REQUIRED ACTION
Some lines below hold "place". Pick them out and copy them.

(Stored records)

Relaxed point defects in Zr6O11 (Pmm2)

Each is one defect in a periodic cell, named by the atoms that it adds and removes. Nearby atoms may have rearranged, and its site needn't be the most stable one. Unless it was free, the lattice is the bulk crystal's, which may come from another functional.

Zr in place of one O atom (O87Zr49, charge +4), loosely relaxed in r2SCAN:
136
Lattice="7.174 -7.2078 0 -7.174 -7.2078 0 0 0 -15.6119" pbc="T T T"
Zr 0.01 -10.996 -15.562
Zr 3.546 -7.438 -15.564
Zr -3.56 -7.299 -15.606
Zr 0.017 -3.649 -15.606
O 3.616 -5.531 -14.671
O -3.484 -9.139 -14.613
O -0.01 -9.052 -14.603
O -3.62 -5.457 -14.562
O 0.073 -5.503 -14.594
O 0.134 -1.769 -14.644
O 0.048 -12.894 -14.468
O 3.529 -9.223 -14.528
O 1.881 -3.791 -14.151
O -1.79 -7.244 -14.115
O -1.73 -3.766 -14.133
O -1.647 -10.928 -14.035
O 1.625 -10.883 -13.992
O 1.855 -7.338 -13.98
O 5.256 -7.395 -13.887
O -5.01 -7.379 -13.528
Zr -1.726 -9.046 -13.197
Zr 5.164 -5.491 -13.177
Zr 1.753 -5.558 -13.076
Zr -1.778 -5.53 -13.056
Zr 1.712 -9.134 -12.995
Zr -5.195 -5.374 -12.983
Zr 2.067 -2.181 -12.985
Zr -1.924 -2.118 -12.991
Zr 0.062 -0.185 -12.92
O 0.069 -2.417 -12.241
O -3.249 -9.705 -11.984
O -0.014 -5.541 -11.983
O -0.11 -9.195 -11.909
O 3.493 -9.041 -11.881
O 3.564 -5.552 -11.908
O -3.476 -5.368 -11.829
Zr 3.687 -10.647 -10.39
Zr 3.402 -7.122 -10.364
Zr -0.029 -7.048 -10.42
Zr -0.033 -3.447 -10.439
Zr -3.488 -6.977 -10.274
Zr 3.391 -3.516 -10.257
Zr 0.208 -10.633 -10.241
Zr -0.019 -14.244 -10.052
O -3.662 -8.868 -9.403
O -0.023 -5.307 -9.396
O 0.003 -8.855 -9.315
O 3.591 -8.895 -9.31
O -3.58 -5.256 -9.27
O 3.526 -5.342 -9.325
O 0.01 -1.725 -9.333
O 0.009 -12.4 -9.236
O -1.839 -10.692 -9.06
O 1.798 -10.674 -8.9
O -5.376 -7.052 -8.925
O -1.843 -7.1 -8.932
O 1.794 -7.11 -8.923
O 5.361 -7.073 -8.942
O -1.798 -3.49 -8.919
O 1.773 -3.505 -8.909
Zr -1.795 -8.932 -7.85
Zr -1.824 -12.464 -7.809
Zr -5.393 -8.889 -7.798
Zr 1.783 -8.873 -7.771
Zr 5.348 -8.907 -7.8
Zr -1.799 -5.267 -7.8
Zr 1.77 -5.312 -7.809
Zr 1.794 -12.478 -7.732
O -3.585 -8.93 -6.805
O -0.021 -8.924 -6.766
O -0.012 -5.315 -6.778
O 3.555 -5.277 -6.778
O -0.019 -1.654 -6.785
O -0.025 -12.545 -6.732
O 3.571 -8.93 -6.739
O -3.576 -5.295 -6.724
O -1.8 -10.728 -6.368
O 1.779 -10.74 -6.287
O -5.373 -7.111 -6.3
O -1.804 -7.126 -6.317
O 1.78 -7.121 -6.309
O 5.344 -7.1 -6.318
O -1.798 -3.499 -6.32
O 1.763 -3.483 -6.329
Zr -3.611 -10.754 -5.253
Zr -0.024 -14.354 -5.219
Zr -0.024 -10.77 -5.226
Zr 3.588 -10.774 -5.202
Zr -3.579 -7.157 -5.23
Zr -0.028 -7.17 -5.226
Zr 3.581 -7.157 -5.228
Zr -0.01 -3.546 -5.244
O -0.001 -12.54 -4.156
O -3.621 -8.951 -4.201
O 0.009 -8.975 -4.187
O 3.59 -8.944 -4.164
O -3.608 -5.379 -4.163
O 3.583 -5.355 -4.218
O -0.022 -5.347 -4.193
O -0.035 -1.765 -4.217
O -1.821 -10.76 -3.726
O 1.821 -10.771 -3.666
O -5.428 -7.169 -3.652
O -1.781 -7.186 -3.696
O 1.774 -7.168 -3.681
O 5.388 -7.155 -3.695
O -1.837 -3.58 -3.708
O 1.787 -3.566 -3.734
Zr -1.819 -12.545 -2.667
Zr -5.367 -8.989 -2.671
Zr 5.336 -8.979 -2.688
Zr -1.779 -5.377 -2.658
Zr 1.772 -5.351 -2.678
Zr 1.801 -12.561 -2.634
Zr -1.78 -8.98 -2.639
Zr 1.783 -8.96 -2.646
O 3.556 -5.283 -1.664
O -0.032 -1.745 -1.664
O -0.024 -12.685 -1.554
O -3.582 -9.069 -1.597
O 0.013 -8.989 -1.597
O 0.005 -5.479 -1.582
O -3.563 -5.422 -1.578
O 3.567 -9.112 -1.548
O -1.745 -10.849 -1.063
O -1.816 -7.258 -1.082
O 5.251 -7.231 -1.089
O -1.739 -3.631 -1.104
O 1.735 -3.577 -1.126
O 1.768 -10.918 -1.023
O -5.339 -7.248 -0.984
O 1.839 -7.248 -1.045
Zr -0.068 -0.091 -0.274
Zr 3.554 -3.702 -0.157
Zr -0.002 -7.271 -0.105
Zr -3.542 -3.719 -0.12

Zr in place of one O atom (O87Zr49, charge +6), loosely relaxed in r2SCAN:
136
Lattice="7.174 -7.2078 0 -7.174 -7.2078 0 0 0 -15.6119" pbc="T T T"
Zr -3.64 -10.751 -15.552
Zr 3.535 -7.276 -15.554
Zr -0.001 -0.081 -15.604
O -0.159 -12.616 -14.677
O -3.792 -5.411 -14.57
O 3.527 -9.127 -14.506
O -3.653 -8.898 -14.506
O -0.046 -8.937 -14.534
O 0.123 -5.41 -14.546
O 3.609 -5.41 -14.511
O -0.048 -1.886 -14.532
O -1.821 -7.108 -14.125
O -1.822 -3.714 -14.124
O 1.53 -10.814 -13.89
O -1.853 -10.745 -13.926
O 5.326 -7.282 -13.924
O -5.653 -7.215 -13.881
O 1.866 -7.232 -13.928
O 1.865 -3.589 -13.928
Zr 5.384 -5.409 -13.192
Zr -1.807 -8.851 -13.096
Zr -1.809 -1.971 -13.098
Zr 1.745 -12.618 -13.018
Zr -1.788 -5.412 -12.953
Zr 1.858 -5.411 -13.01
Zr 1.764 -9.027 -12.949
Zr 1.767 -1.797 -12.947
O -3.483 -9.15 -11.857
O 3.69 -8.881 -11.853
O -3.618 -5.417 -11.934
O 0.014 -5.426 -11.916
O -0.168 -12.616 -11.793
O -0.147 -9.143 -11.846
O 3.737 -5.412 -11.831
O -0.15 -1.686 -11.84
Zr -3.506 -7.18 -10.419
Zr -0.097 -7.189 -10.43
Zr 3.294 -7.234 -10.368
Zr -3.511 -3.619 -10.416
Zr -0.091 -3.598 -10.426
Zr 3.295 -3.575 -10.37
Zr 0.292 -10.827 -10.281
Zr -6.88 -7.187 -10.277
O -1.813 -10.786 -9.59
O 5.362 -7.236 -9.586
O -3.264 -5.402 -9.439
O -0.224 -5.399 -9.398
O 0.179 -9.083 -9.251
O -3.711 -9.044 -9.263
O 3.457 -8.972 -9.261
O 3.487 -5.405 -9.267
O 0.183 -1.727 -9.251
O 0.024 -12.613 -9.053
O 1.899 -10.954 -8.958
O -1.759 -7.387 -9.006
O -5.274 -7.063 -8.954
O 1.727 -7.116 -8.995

...

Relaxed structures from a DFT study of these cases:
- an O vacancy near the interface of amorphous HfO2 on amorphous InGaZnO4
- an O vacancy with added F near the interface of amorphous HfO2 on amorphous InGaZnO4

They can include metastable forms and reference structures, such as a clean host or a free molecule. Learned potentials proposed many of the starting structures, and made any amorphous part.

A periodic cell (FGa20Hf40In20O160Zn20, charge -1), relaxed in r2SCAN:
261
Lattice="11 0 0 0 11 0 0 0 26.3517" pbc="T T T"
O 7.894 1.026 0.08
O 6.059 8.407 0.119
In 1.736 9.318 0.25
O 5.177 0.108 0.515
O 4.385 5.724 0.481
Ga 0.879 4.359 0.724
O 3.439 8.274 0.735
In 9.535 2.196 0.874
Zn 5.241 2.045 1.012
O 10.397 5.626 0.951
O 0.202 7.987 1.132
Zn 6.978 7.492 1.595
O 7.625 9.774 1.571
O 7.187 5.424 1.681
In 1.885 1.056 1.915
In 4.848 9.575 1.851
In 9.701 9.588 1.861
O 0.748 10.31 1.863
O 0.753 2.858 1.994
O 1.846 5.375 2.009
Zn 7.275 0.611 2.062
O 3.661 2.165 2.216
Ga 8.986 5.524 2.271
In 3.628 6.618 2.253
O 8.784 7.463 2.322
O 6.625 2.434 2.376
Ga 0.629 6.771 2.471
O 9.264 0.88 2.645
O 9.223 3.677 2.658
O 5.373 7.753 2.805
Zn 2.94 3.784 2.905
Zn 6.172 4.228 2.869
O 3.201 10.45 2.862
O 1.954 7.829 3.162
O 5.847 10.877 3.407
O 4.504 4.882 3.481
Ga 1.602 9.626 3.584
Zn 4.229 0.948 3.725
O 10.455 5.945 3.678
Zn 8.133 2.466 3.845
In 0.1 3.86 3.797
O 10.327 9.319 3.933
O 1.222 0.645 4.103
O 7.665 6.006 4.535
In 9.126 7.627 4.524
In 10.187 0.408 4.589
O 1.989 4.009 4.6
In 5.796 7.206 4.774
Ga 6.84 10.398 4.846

SOLUTION TO THIS EXERCISE
Zr in place of one O atom (O87Zr49, charge +4), loosely relaxed in r2SCAN:
Zr in place of one O atom (O87Zr49, charge +6), loosely relaxed in r2SCAN:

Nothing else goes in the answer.